### EXERCISE GOAL:
This exercise calls for every record to be set down exactly.

§

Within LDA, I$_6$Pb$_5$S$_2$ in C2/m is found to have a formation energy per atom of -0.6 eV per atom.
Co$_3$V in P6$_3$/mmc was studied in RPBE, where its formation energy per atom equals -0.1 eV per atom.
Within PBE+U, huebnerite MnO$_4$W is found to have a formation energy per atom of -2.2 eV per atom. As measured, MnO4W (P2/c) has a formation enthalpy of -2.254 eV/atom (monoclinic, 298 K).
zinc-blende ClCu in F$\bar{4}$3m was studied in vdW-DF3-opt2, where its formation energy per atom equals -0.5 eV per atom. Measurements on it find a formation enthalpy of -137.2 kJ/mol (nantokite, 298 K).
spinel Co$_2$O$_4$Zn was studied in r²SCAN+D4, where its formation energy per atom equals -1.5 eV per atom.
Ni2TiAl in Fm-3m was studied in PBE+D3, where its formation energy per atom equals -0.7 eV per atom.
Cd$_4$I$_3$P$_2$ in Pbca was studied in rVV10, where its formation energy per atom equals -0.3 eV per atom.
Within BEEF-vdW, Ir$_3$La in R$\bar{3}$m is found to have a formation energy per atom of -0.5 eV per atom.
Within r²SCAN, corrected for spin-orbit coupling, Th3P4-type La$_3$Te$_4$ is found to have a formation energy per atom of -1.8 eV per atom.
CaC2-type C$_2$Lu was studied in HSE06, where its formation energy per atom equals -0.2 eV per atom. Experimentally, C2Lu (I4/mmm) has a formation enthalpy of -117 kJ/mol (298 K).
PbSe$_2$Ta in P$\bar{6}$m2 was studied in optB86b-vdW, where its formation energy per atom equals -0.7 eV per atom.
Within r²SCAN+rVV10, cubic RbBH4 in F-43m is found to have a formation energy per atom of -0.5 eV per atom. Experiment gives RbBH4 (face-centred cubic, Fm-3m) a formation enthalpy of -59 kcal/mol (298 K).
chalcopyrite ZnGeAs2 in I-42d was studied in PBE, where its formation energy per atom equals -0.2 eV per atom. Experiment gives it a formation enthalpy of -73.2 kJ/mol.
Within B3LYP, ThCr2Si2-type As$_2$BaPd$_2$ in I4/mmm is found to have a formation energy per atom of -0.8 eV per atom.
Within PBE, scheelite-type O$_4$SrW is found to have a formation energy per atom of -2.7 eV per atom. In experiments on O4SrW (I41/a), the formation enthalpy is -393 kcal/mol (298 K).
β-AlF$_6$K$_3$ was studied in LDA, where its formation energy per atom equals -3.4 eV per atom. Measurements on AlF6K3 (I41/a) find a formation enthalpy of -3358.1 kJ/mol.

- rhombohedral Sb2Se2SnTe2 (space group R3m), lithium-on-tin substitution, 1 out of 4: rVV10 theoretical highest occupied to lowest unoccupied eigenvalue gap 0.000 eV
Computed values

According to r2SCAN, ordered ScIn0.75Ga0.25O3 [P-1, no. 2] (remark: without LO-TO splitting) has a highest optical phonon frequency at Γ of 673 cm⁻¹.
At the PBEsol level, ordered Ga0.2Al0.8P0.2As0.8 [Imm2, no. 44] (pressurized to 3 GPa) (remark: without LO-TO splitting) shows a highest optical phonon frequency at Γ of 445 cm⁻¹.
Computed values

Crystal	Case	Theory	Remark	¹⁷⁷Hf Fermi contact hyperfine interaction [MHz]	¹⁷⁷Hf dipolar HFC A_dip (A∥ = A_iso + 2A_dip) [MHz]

§

### RESPONSE BELOW:
Within LDA, I$_6$Pb$_5$S$_2$ in C2/m is found to have a formation energy per atom of -0.6 eV per atom.
Co$_3$V in P6$_3$/mmc was studied in RPBE, where its formation energy per atom equals -0.1 eV per atom.
Within PBE+U, huebnerite MnO$_4$W is found to have a formation energy per atom of -2.2 eV per atom. As measured, MnO4W (P2/c) has a formation enthalpy of -2.254 eV/atom (monoclinic, 298 K).
zinc-blende ClCu in F$\bar{4}$3m was studied in vdW-DF3-opt2, where its formation energy per atom equals -0.5 eV per atom. Measurements on it find a formation enthalpy of -137.2 kJ/mol (nantokite, 298 K).
spinel Co$_2$O$_4$Zn was studied in r²SCAN+D4, where its formation energy per atom equals -1.5 eV per atom.
Ni2TiAl in Fm-3m was studied in PBE+D3, where its formation energy per atom equals -0.7 eV per atom.
Cd$_4$I$_3$P$_2$ in Pbca was studied in rVV10, where its formation energy per atom equals -0.3 eV per atom.
Within BEEF-vdW, Ir$_3$La in R$\bar{3}$m is found to have a formation energy per atom of -0.5 eV per atom.
Within r²SCAN, corrected for spin-orbit coupling, Th3P4-type La$_3$Te$_4$ is found to have a formation energy per atom of -1.8 eV per atom.
CaC2-type C$_2$Lu was studied in HSE06, where its formation energy per atom equals -0.2 eV per atom. Experimentally, C2Lu (I4/mmm) has a formation enthalpy of -117 kJ/mol (298 K).
PbSe$_2$Ta in P$\bar{6}$m2 was studied in optB86b-vdW, where its formation energy per atom equals -0.7 eV per atom.
Within r²SCAN+rVV10, cubic RbBH4 in F-43m is found to have a formation energy per atom of -0.5 eV per atom. Experiment gives RbBH4 (face-centred cubic, Fm-3m) a formation enthalpy of -59 kcal/mol (298 K).
chalcopyrite ZnGeAs2 in I-42d was studied in PBE, where its formation energy per atom equals -0.2 eV per atom. Experiment gives it a formation enthalpy of -73.2 kJ/mol.
Within B3LYP, ThCr2Si2-type As$_2$BaPd$_2$ in I4/mmm is found to have a formation energy per atom of -0.8 eV per atom.
Within PBE, scheelite-type O$_4$SrW is found to have a formation energy per atom of -2.7 eV per atom. In experiments on O4SrW (I41/a), the formation enthalpy is -393 kcal/mol (298 K).
β-AlF$_6$K$_3$ was studied in LDA, where its formation energy per atom equals -3.4 eV per atom. Measurements on AlF6K3 (I41/a) find a formation enthalpy of -3358.1 kJ/mol.

- rhombohedral Sb2Se2SnTe2 (space group R3m), lithium-on-tin substitution, 1 out of 4: rVV10 theoretical highest occupied to lowest unoccupied eigenvalue gap 0.000 eV
Computed values

According to r2SCAN, ordered ScIn0.75Ga0.25O3 [P-1, no. 2] (remark: without LO-TO splitting) has a highest optical phonon frequency at Γ of 673 cm⁻¹.
At the PBEsol level, ordered Ga0.2Al0.8P0.2As0.8 [Imm2, no. 44] (pressurized to 3 GPa) (remark: without LO-TO splitting) shows a highest optical phonon frequency at Γ of 445 cm⁻¹.
Computed values

Crystal	Case	Theory	Remark	¹⁷⁷Hf Fermi contact hyperfine interaction [MHz]	¹⁷⁷Hf dipolar HFC A_dip (A∥ = A_iso + 2A_dip) [MHz]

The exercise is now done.